### WHAT YOU WILL DO
Copy out exactly the lines from the first line of the material below through the line containing "IrPt5Ge2Si; Amm2; -;", and nothing beyond them.

### INFORMATION SUPPLIED
Calculated properties

Compound; Space group; Case; Method; Remark; ΔEf [eV atom⁻¹]; observed
SrGeV2O8; P-3; -; PBEsol; -; -2.43; -
CuNiCaLa; Amm2; -; PBEsol; -; -0.16; -
CoScC2; Amm2; -; HSE06; -; -0.27; -
HfVSe2Te2; P2/m; -; rVV10; -; -0.71; -
TlO3Cl; R3m; -; SevenNet-l3i5 (machine-learned potential); doubtful: it relaxed to a cell whose proportions differ from the given one's by over 8%; -0.31; TlO3Cl (phase not stated): formation enthalpy -134 kJ/mol (298 K)
TaAl; Cmmm; -; PET-OMAD-S (machine-learned potential); doubtful; -0.23; TaAl (phase not stated): formation enthalpy -19.2 kcal/mol, or -0.416 eV/atom (298 K)
Ca3Ga2As4; C2/c; -; PET-OMat-S (machine-learned potential); -; -0.84; -
Sn3Ge5; Amm2; -; TPSS; doubtful: it includes the strain energy of another functional's geometry; 0.06; -
BaSr7Au4; P3m1; -; PBEsol; -; -0.47; -
W3SSe5; P3m1; -; rVV10; -; -0.28; -
Nb10SnPb; C2/m; -; r2SCAN+rVV10+SOC; -; -0.07; -
AlCd2AuSe4; I-42m; -; r2SCAN+D3(BJ); -; -0.64; -
Al2CuLiO4; R-3m; periodic 1/1 multilayer; rSCAN; doubtful: it includes the strain energy of another functional's geometry; -2.58; -
Pb2Sn3Si3; Amm2; -; MACE-MPA-0 (machine-learned potential); -; 0.24; -
Mo2GeSi3; P4/nmm; -; r2SCAN; -; -0.36; -
Hg3BeTe4; P-4m2; -; N12; -; -0.12; -
PtRuTiHfSb2; Cc; -; r2SCAN; -; -0.89; -
IrPt5Ge2Si; Amm2; -; PBEsol; -; -0.40; -
MgPb2SSe2; Imm2; -; r2SCAN; -; -0.91; -
Ga6NP2As3; P3m1; -; r2SCAN+SOC; -; -0.34; -
Mg2STe; I-42d; -; r2SCAN; -; -1.33; -
In4BP5; I-4m2; -; PBEsol; -; -0.02; -
AlCuNiSc; F-43m; -; PBEsol; -; -0.52; -
TiHf2C3; I4/mmm; -; PBEsol; -; -0.94; -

### TASK RESPONSE
Calculated properties

Compound; Space group; Case; Method; Remark; ΔEf [eV atom⁻¹]; observed
SrGeV2O8; P-3; -; PBEsol; -; -2.43; -
CuNiCaLa; Amm2; -; PBEsol; -; -0.16; -
CoScC2; Amm2; -; HSE06; -; -0.27; -
HfVSe2Te2; P2/m; -; rVV10; -; -0.71; -
TlO3Cl; R3m; -; SevenNet-l3i5 (machine-learned potential); doubtful: it relaxed to a cell whose proportions differ from the given one's by over 8%; -0.31; TlO3Cl (phase not stated): formation enthalpy -134 kJ/mol (298 K)
TaAl; Cmmm; -; PET-OMAD-S (machine-learned potential); doubtful; -0.23; TaAl (phase not stated): formation enthalpy -19.2 kcal/mol, or -0.416 eV/atom (298 K)
Ca3Ga2As4; C2/c; -; PET-OMat-S (machine-learned potential); -; -0.84; -
Sn3Ge5; Amm2; -; TPSS; doubtful: it includes the strain energy of another functional's geometry; 0.06; -
BaSr7Au4; P3m1; -; PBEsol; -; -0.47; -
W3SSe5; P3m1; -; rVV10; -; -0.28; -
Nb10SnPb; C2/m; -; r2SCAN+rVV10+SOC; -; -0.07; -
AlCd2AuSe4; I-42m; -; r2SCAN+D3(BJ); -; -0.64; -
Al2CuLiO4; R-3m; periodic 1/1 multilayer; rSCAN; doubtful: it includes the strain energy of another functional's geometry; -2.58; -
Pb2Sn3Si3; Amm2; -; MACE-MPA-0 (machine-learned potential); -; 0.24; -
Mo2GeSi3; P4/nmm; -; r2SCAN; -; -0.36; -
Hg3BeTe4; P-4m2; -; N12; -; -0.12; -
PtRuTiHfSb2; Cc; -; r2SCAN; -; -0.89; -
IrPt5Ge2Si; Amm2; -; PBEsol; -; -0.40; -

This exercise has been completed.